Scan the entries that follow for the word "mass", then report every line in which it appears.
*** MATERIAL PROVIDED Section Begins ***
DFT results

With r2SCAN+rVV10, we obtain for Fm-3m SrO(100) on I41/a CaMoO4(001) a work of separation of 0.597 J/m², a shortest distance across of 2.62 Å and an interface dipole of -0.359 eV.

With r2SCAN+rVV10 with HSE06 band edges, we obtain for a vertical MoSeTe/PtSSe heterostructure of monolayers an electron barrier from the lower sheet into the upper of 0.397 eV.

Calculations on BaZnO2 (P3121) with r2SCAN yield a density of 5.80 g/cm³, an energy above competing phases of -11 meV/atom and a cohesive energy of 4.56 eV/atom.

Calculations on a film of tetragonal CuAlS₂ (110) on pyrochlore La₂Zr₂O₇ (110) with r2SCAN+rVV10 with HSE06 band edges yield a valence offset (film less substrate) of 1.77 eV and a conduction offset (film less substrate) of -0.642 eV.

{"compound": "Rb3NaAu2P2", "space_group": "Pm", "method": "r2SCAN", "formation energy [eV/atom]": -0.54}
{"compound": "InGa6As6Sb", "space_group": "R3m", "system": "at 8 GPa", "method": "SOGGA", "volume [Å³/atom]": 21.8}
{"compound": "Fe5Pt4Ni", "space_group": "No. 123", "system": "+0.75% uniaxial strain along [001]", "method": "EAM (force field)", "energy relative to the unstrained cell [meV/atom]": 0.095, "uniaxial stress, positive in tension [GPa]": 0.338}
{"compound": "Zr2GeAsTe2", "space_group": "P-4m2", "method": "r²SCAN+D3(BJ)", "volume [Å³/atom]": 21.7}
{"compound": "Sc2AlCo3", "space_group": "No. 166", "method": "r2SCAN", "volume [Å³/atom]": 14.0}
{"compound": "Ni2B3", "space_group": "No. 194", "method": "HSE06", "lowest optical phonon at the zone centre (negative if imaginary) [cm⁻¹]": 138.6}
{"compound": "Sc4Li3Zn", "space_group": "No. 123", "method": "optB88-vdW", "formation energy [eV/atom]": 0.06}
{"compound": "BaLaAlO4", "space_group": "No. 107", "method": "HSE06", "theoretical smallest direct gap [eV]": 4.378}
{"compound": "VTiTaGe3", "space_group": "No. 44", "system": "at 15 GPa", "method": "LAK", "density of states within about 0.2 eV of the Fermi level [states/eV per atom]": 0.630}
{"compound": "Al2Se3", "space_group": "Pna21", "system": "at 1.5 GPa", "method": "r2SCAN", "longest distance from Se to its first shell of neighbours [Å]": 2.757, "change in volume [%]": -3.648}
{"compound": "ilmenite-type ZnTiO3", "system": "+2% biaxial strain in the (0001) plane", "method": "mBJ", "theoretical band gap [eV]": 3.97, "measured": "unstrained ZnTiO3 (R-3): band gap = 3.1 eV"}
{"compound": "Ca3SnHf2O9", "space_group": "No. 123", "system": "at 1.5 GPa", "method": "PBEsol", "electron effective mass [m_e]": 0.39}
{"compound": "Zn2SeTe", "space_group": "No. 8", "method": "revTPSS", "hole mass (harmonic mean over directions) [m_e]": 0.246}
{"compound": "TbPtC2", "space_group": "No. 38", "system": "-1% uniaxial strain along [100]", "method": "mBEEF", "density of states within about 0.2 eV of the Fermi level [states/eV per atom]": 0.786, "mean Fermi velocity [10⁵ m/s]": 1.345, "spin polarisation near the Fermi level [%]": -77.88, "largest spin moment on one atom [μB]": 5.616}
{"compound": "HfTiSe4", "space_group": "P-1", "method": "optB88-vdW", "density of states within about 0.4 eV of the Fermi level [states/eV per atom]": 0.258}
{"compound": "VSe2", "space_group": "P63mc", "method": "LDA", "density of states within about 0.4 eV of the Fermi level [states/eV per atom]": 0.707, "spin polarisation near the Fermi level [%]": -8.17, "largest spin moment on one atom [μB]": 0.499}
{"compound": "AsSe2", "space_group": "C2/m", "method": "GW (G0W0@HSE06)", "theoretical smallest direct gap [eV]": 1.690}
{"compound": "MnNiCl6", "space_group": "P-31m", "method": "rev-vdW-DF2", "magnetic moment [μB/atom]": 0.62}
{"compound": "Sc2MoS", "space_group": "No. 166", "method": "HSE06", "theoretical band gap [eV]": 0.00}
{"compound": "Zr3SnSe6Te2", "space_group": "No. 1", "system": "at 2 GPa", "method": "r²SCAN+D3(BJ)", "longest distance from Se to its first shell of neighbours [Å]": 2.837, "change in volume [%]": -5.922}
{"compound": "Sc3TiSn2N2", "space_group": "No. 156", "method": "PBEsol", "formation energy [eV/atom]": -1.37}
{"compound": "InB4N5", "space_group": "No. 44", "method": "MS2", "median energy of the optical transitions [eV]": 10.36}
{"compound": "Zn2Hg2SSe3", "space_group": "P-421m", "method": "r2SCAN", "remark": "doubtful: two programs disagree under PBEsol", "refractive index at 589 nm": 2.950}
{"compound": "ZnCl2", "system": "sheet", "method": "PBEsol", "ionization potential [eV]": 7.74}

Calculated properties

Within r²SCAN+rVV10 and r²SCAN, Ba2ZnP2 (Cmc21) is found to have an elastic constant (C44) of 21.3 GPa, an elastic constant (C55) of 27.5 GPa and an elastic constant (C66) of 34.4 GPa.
*** MATERIAL PROVIDED Section Ends ***
-- SOLVED PROBLEM --
{"compound": "Ca3SnHf2O9", "space_group": "No. 123", "system": "at 1.5 GPa", "method": "PBEsol", "electron effective mass [m_e]": 0.39}
{"compound": "Zn2SeTe", "space_group": "No. 8", "method": "revTPSS", "hole mass (harmonic mean over directions) [m_e]": 0.246}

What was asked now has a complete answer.